» ABOUT THIS TASK: For every entry that follows, return an identical copy.

» Entries taken from a collection:
============================================================

Calculated properties

[DFT (r2SCAN)] orthorhombic TaRuB(201) surface (Pmma, no. 51): surface energy γ = 3.13 J/m2
[DFT (r2SCAN)] TlCuHfSe3 (Cmcm): net magnetization = 0.00 Bohr magnetons per atom
[HSE06 with spin-orbit coupling] monoclinic AgSbTe (C2/m, no. 12): calculated energy gap = 0.00 eV
[r²SCAN+rVV10] Ag2MoBr6 (P-31c): net magnetization = 0.22 Bohr magnetons per atom
[a search for hops corrected in HSE06 (with a learned potential, which alone relaxed some or all structures)] spinel iron orthogermanate, ion: H, by: interstitial, directions: 1: HSE06 migration barrier of interstitial H along the lowest-energy path = 0.18 eV
[DFT (r2SCAN)] cubic SrRu (Pm-3m, no. 221), spin polarization neglected: ΔHf = 0.94 eV per atom
[r²SCAN+rVV10] infinite-layer CaCuO2: average volume per atom = 11.5 Å3/atom
[DFT (r2SCAN)] hexagonal KSnAs (P63mc, no. 186): ΔHf = -0.50 eV per atom
[DFT (r2SCAN)] monoclinic Ba2Cu2Cd2S5 (C2/m, no. 12): D_calc = 5.27 g/cm^3, energy relative to competing phases = 78 meV/atom, cohesive energy of the solid = 3.79 eV per atom
[DFT (r2SCAN)] ZrOs2 (P63/mmc), (20-21) surface: surface energy γ = 2.92 J/m2
[r²SCAN+rVV10] tetragonal La5SbTe4(110) surface (I4/mmm, no. 139): surface energy γ = 0.61 J/m2
[r²SCAN+rVV10] wurtzite-stannite Cu2MgSiS4: ΔHf = -0.85 eV per atom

============================================================

» OUTPUT OF THE TASK:
Calculated properties

[DFT (r2SCAN)] orthorhombic TaRuB(201) surface (Pmma, no. 51): surface energy γ = 3.13 J/m2
[DFT (r2SCAN)] TlCuHfSe3 (Cmcm): net magnetization = 0.00 Bohr magnetons per atom
[HSE06 with spin-orbit coupling] monoclinic AgSbTe (C2/m, no. 12): calculated energy gap = 0.00 eV
[r²SCAN+rVV10] Ag2MoBr6 (P-31c): net magnetization = 0.22 Bohr magnetons per atom
[a search for hops corrected in HSE06 (with a learned potential, which alone relaxed some or all structures)] spinel iron orthogermanate, ion: H, by: interstitial, directions: 1: HSE06 migration barrier of interstitial H along the lowest-energy path = 0.18 eV
[DFT (r2SCAN)] cubic SrRu (Pm-3m, no. 221), spin polarization neglected: ΔHf = 0.94 eV per atom
[r²SCAN+rVV10] infinite-layer CaCuO2: average volume per atom = 11.5 Å3/atom
[DFT (r2SCAN)] hexagonal KSnAs (P63mc, no. 186): ΔHf = -0.50 eV per atom
[DFT (r2SCAN)] monoclinic Ba2Cu2Cd2S5 (C2/m, no. 12): D_calc = 5.27 g/cm^3, energy relative to competing phases = 78 meV/atom, cohesive energy of the solid = 3.79 eV per atom
[DFT (r2SCAN)] ZrOs2 (P63/mmc), (20-21) surface: surface energy γ = 2.92 J/m2
[r²SCAN+rVV10] tetragonal La5SbTe4(110) surface (I4/mmm, no. 139): surface energy γ = 0.61 J/m2
[r²SCAN+rVV10] wurtzite-stannite Cu2MgSiS4: ΔHf = -0.85 eV per atom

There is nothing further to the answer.